● **Your goal**:
Your task is to reproduce exactly the lines that run from the beginning of the data through the line where "O 4.144 3.703 -3.133" appears.

● **Information**:

Relaxed structures from a DFT study of these cases:
- rutile TiO2 with 2 Ba for Ti and 2 O vacancies in 8 formula units; lowest arrangement found, stress-free
- anatase TiO2 with 2 Ba for Ti and 2 O vacancies in 8 formula units; lowest arrangement found, stress-free
- brookite TiO2 with 2 Ba for Ti and 2 O vacancies in 8 formula units; lowest arrangement found, stress-free

They can include metastable forms, forms that only their symmetry keeps from distorting, and reference structures, such as a clean host or a free molecule. Many lattices were held, and may come from another functional. Learned potentials proposed many of the starting structures, and made any amorphous part.

A crystal, started in the rutile structure (BaTi3O7), relaxed in PBEsol with the lattice free:
{"group": "Ima2", "cell": {"a": 5.811, "b": 7.82, "c": 13.708}, "sites": [["Ba", "4b", 0.25, 0.1656, 0.7521], ["O", "4b", 0.25, 0.5045, 0.5192], ["O", "4b", 0.25, 0.5168, 0.7324], ["O", "4b", 0.25, 0.6667, 0.2541], ["O", "8c", 0.0184, 0.2261, 0.596], ["O", "8c", 0.0237, 0.2018, 0.4036], ["Ti", "4b", 0.25, 0.2212, 0.0035], ["Ti", "4b", 0.25, 0.6635, 0.6253], ["Ti", "4b", 0.25, 0.6641, 0.8421]]}

A crystal, started in the rutile structure (BaTi3O7), relaxed in r2SCAN+rVV10 with the lattice free:
{"group": "Ima2", "cell": {"a": 5.787, "b": 7.689, "c": 13.642}, "sites": [["Ba", "4b", 0.25, 0.156, 0.7552], ["O", "4b", 0.25, 0.5011, 0.728], ["O", "4b", 0.25, 0.5014, 0.5155], ["O", "4b", 0.25, 0.6828, 0.2568], ["O", "8c", 0.0161, 0.2206, 0.5965], ["O", "8c", 0.0263, 0.1857, 0.4033], ["Ti", "4b", 0.25, 0.2291, 0.0041], ["Ti", "4b", 0.25, 0.6397, 0.8433], ["Ti", "4b", 0.25, 0.6621, 0.6253]]}

A crystal, started in the rutile structure (2 Ba, 14 O and 6 Ti atoms), relaxed in r2SCAN+rVV10 with the lattice free:
22
Lattice="5.569 5.0572 0.0339 4.2667 -3.8889 -0.0302 -4.9142 -0.6322 -6.827" pbc="T T T"
O -2.367 -2.539 -6.699
Ba -0.636 -0.602 -6.686
Ba -4.414 -0.319 -6.725
O -2.463 1.455 -6.674
Ti 2.669 -1.299 -5.524
Ti 2.128 1.618 -5.478
O 1.238 -0.339 -4.83
O 3.633 0.565 -4.747
O -0.759 1.236 -4.648
O 1.541 3.022 -4.584
Ti -0.207 -0.074 -3.301
Ti 4.991 0.458 -3.293
O 6.261 1.691 -3.107
O 4.144 3.703 -3.133
O 3.414 -2.818 -2.091
O 1.155 -0.823 -2.129
O 3.717 1.182 -2.094
O 5.643 -0.74 -2.021
Ti 1.595 -2.494 -1.641
Ti 3.148 2.873 -1.649
O 8.075 0.168 -0.374
O 5.961 2.085 -0.24

A crystal, started in the rutile structure (BaTi3O7), relaxed in LDA with the lattice free:
{"group": "Ima2", "cell": {"a": 5.698, "b": 7.419, "c": 13.197}, "sites": [["Ba", "4b", 0.25, 0.1376, 0.7582], ["O", "4b", 0.25, 0.0011, 0.0128], ["O", "4b", 0.25, 0.0291, 0.2221], ["O", "4b", 0.25, 0.7141, 0.2626], ["O", "8c", 0.0114, 0.2068, 0.5958], ["O", "8c", 0.0431, 0.159, 0.3974], ["Ti", "4b", 0.25, 0.2375, 0.0052], ["Ti", "4b", 0.25, 0.5757, 0.8489], ["Ti", "4b", 0.25, 0.6672, 0.6315]]}

A crystal, started in the brookite structure (BaTi3O7), relaxed in PBEsol with the lattice free:
{"group": "Pc", "cell": {"a": 5.786, "b": 9.963, "c": 5.65, "beta": 95.5}, "sites": [["Ba", "2a", 0.3295, 0.152, 0.0663], ["O", "2a", 0.0108, 0.0192, 0.7719], ["O", "2a", 0.043, 0.2395, 0.3525], ["O", "2a", 0.3595, 0.3396, 0.7053], ["O", "2a", 0.5815, 0.062, 0.4297], ["O", "2a", 0.5918, 0.4287, 0.1152], ["O", "2a", 0.8124, 0.2779, 0.6848], ["O", "2a", 0.9879, 0.4832, 0.8632], ["Ti", "2a", 0.0674, 0.3779, 0.5662], ["Ti", "2a", 0.6437, 0.4197, 0.8006], ["Ti", "2a", 0.872, 0.1002, 0.4992]]}

A crystal, started in the brookite structure (BaTi3O7), loosely relaxed in r2SCAN+rVV10 with the lattice free:
{"group": "Pc", "cell": {"a": 5.74, "b": 10.072, "c": 5.603, "beta": 94.75}, "sites": [["Ba", "2a", 0.333, 0.1524, 0.0573], ["O", "2a", 0.0056, 0.0185, 0.7722], ["O", "2a", 0.0394, 0.2398, 0.3472], ["O", "2a", 0.3641, 0.3397, 0.6972], ["O", "2a", 0.5751, 0.068, 0.4393], ["O", "2a", 0.5883, 0.4279, 0.1194], ["O", "2a", 0.8195, 0.2777, 0.6957], ["O", "2a", 0.9885, 0.4855, 0.8592], ["Ti", "2a", 0.0706, 0.3767, 0.5616], ["Ti", "2a", 0.6461, 0.42, 0.8049], ["Ti", "2a", 0.8694, 0.1016, 0.5007]]}

A crystal, started in the brookite structure (BaTi3O7), loosely relaxed in LDA with the lattice free:
{"group": "Pc", "cell": {"a": 5.694, "b": 9.902, "c": 5.568, "beta": 95.17}, "sites": [["Ba", "2a", 0.3288, 0.1514, 0.0611], ["O", "2a", 0.01, 0.0176, 0.7703], ["O", "2a", 0.0387, 0.2408, 0.346], ["O", "2a", 0.3633, 0.3373, 0.7024], ["O", "2a", 0.5755, 0.0637, 0.4329], ["O", "2a", 0.5899, 0.428, 0.1206], ["O", "2a", 0.8174, 0.2758, 0.6905], ["O", "2a", 0.9888, 0.4826, 0.8618], ["Ti", "2a", 0.0703, 0.3771, 0.5647], ["Ti", "2a", 0.6469, 0.4192, 0.8055], ["Ti", "2a", 0.8699, 0.1012, 0.4989]]}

● **Result**:
Relaxed structures from a DFT study of these cases:
- rutile TiO2 with 2 Ba for Ti and 2 O vacancies in 8 formula units; lowest arrangement found, stress-free
- anatase TiO2 with 2 Ba for Ti and 2 O vacancies in 8 formula units; lowest arrangement found, stress-free
- brookite TiO2 with 2 Ba for Ti and 2 O vacancies in 8 formula units; lowest arrangement found, stress-free

They can include metastable forms, forms that only their symmetry keeps from distorting, and reference structures, such as a clean host or a free molecule. Many lattices were held, and may come from another functional. Learned potentials proposed many of the starting structures, and made any amorphous part.

A crystal, started in the rutile structure (BaTi3O7), relaxed in PBEsol with the lattice free:
{"group": "Ima2", "cell": {"a": 5.811, "b": 7.82, "c": 13.708}, "sites": [["Ba", "4b", 0.25, 0.1656, 0.7521], ["O", "4b", 0.25, 0.5045, 0.5192], ["O", "4b", 0.25, 0.5168, 0.7324], ["O", "4b", 0.25, 0.6667, 0.2541], ["O", "8c", 0.0184, 0.2261, 0.596], ["O", "8c", 0.0237, 0.2018, 0.4036], ["Ti", "4b", 0.25, 0.2212, 0.0035], ["Ti", "4b", 0.25, 0.6635, 0.6253], ["Ti", "4b", 0.25, 0.6641, 0.8421]]}

A crystal, started in the rutile structure (BaTi3O7), relaxed in r2SCAN+rVV10 with the lattice free:
{"group": "Ima2", "cell": {"a": 5.787, "b": 7.689, "c": 13.642}, "sites": [["Ba", "4b", 0.25, 0.156, 0.7552], ["O", "4b", 0.25, 0.5011, 0.728], ["O", "4b", 0.25, 0.5014, 0.5155], ["O", "4b", 0.25, 0.6828, 0.2568], ["O", "8c", 0.0161, 0.2206, 0.5965], ["O", "8c", 0.0263, 0.1857, 0.4033], ["Ti", "4b", 0.25, 0.2291, 0.0041], ["Ti", "4b", 0.25, 0.6397, 0.8433], ["Ti", "4b", 0.25, 0.6621, 0.6253]]}

A crystal, started in the rutile structure (2 Ba, 14 O and 6 Ti atoms), relaxed in r2SCAN+rVV10 with the lattice free:
22
Lattice="5.569 5.0572 0.0339 4.2667 -3.8889 -0.0302 -4.9142 -0.6322 -6.827" pbc="T T T"
O -2.367 -2.539 -6.699
Ba -0.636 -0.602 -6.686
Ba -4.414 -0.319 -6.725
O -2.463 1.455 -6.674
Ti 2.669 -1.299 -5.524
Ti 2.128 1.618 -5.478
O 1.238 -0.339 -4.83
O 3.633 0.565 -4.747
O -0.759 1.236 -4.648
O 1.541 3.022 -4.584
Ti -0.207 -0.074 -3.301
Ti 4.991 0.458 -3.293
O 6.261 1.691 -3.107
O 4.144 3.703 -3.133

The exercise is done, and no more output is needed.